TASK STATEMENT> Write the records out again, keeping each line exactly as it is.

(Records excerpted from a collection)

——

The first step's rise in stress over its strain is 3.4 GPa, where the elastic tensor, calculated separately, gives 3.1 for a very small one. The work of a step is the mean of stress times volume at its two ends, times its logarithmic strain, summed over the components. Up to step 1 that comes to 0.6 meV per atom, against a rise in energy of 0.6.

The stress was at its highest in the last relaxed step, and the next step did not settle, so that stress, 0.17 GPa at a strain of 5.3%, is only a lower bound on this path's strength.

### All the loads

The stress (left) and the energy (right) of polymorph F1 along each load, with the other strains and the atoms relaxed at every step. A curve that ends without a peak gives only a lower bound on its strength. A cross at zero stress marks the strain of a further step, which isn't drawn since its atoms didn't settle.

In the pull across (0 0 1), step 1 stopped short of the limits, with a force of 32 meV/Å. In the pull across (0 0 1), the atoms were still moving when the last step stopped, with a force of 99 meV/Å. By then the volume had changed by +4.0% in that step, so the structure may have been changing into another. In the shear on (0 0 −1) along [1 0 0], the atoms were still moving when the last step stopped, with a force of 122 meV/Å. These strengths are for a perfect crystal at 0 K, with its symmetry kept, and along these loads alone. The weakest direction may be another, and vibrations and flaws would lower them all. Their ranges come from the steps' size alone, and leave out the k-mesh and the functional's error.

——

ANSWER SPACE>
The first step's rise in stress over its strain is 3.4 GPa, where the elastic tensor, calculated separately, gives 3.1 for a very small one. The work of a step is the mean of stress times volume at its two ends, times its logarithmic strain, summed over the components. Up to step 1 that comes to 0.6 meV per atom, against a rise in energy of 0.6.

The stress was at its highest in the last relaxed step, and the next step did not settle, so that stress, 0.17 GPa at a strain of 5.3%, is only a lower bound on this path's strength.

### All the loads

The stress (left) and the energy (right) of polymorph F1 along each load, with the other strains and the atoms relaxed at every step. A curve that ends without a peak gives only a lower bound on its strength. A cross at zero stress marks the strain of a further step, which isn't drawn since its atoms didn't settle.

In the pull across (0 0 1), step 1 stopped short of the limits, with a force of 32 meV/Å. In the pull across (0 0 1), the atoms were still moving when the last step stopped, with a force of 99 meV/Å. By then the volume had changed by +4.0% in that step, so the structure may have been changing into another. In the shear on (0 0 −1) along [1 0 0], the atoms were still moving when the last step stopped, with a force of 122 meV/Å. These strengths are for a perfect crystal at 0 K, with its symmetry kept, and along these loads alone. The weakest direction may be another, and vibrations and flaws would lower them all. Their ranges come from the steps' size alone, and leave out the k-mesh and the functional's error.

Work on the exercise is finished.